◆ Task goal: First find the line with "Si 2.51 8.942 17.774" in the entries below, then set down exactly every line through the line with "Si -0.835 12.02 18.295", that line included.

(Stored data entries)
[Start of Attachment]

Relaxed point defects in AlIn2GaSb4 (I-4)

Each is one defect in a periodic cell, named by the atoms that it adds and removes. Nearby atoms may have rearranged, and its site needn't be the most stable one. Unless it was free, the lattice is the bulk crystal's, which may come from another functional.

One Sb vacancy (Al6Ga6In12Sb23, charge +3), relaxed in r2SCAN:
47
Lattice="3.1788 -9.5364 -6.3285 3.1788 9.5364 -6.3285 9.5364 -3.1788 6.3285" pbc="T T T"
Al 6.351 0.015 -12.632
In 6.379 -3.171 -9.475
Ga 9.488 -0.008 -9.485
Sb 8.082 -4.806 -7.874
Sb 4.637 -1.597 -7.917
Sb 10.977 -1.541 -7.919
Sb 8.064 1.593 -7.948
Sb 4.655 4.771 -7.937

[End of Attachment]
[Start of Attachment]

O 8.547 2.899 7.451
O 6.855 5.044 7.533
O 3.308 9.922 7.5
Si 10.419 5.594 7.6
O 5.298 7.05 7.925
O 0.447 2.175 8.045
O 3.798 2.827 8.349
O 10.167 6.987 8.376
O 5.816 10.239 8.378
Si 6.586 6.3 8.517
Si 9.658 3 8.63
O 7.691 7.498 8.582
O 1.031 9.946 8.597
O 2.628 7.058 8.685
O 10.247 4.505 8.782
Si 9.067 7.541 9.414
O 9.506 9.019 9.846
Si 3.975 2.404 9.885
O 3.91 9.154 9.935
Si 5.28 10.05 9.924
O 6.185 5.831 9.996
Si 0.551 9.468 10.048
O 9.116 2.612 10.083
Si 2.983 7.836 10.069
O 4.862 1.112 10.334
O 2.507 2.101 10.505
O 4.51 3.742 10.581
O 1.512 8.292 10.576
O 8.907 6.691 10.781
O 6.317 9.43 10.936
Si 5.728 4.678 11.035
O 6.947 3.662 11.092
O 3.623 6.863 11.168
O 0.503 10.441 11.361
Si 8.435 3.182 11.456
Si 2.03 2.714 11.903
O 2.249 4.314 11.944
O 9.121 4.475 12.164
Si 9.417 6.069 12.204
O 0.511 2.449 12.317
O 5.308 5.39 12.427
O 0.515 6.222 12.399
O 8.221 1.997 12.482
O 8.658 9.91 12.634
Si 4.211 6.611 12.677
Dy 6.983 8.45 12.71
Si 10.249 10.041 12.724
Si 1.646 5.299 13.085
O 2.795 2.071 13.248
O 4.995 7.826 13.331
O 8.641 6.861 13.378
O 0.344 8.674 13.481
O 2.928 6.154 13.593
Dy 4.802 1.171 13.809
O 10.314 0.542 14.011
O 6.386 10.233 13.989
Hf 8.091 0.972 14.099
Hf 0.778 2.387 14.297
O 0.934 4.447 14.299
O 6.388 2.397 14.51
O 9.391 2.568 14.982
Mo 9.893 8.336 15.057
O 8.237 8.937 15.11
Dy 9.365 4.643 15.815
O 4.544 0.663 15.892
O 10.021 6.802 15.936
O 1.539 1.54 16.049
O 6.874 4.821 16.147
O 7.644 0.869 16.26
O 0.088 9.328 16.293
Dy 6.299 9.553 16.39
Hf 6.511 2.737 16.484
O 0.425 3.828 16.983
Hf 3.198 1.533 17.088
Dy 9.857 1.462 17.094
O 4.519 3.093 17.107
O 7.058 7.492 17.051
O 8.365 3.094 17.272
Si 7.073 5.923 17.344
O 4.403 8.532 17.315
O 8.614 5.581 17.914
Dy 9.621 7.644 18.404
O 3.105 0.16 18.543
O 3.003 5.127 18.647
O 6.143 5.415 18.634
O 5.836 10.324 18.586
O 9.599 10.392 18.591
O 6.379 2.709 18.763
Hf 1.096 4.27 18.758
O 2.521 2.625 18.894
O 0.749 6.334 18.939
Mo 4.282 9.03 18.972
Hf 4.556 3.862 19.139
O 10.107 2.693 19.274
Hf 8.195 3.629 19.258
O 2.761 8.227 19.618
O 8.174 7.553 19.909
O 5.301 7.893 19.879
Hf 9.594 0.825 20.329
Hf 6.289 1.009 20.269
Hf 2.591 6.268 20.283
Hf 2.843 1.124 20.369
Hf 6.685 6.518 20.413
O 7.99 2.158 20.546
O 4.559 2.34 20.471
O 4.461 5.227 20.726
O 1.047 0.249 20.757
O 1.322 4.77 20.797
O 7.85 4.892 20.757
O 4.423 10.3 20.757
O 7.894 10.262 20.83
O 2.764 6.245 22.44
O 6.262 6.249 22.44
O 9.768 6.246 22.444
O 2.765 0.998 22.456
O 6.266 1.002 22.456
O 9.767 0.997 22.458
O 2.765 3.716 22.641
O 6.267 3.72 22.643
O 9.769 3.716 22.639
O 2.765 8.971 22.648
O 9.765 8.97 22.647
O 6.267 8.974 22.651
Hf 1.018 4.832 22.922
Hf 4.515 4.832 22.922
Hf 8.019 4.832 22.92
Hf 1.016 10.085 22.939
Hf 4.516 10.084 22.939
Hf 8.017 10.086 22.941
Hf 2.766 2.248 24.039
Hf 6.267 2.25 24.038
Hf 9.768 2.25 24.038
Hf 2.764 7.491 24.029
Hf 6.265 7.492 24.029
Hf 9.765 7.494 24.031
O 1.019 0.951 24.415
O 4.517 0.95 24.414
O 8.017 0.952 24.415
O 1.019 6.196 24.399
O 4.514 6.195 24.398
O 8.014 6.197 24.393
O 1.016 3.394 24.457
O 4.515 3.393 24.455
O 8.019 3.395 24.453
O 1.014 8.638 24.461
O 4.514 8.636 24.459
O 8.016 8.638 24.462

[End of Attachment]
[Start of Attachment]

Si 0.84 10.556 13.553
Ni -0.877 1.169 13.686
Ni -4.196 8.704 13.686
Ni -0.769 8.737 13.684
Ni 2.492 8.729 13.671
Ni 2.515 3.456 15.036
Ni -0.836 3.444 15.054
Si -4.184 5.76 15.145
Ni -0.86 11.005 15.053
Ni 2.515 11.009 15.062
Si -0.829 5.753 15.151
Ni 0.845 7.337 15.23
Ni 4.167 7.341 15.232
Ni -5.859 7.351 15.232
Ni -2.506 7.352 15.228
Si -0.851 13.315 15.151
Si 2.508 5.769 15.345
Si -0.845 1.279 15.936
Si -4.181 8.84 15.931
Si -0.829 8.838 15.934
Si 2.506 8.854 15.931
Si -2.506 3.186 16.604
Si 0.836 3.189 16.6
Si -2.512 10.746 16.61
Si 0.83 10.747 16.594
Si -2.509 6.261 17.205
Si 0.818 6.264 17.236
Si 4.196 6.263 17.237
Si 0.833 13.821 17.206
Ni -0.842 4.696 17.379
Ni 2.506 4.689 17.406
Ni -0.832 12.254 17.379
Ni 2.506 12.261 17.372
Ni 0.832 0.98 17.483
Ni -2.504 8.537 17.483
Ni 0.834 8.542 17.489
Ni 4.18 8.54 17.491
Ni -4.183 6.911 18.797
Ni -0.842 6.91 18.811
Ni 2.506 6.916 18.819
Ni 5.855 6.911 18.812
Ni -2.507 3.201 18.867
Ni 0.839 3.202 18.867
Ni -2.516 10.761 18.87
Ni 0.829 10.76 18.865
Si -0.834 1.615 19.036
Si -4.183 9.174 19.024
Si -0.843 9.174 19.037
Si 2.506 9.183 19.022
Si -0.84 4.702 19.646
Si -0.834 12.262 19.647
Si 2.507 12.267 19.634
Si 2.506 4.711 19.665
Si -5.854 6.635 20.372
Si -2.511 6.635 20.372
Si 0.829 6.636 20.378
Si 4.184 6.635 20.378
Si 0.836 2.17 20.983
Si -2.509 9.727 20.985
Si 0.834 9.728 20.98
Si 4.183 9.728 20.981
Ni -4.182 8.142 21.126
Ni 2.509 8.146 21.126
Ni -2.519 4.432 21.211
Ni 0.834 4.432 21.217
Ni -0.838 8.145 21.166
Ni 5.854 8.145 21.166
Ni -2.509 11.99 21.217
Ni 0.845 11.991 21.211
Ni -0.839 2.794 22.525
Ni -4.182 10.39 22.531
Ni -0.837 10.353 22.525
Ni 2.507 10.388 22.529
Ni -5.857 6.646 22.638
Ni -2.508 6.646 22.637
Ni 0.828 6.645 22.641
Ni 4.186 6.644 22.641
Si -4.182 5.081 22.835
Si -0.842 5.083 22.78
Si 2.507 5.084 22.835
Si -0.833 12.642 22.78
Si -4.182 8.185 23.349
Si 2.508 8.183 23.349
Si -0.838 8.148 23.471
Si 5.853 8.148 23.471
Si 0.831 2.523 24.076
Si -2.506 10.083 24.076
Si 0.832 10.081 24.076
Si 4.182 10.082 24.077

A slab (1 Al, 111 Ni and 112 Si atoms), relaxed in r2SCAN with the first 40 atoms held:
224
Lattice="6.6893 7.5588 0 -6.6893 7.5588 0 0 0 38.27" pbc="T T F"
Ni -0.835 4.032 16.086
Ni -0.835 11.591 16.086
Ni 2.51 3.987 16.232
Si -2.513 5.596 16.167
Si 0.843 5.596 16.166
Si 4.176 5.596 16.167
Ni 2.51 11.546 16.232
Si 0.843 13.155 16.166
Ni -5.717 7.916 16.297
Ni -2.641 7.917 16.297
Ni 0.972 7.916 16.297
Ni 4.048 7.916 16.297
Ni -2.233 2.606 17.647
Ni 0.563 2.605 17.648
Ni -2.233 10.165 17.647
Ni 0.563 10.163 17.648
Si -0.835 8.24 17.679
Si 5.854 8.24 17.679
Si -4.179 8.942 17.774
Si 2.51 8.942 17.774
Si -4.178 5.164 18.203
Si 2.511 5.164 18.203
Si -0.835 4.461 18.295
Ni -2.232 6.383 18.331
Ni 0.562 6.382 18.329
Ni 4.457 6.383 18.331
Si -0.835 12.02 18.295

[End of Attachment]

◆ Solution to this exercise:
Si 2.51 8.942 17.774
Si -4.178 5.164 18.203
Si 2.511 5.164 18.203
Si -0.835 4.461 18.295
Ni -2.232 6.383 18.331
Ni 0.562 6.382 18.329
Ni 4.457 6.383 18.331
Si -0.835 12.02 18.295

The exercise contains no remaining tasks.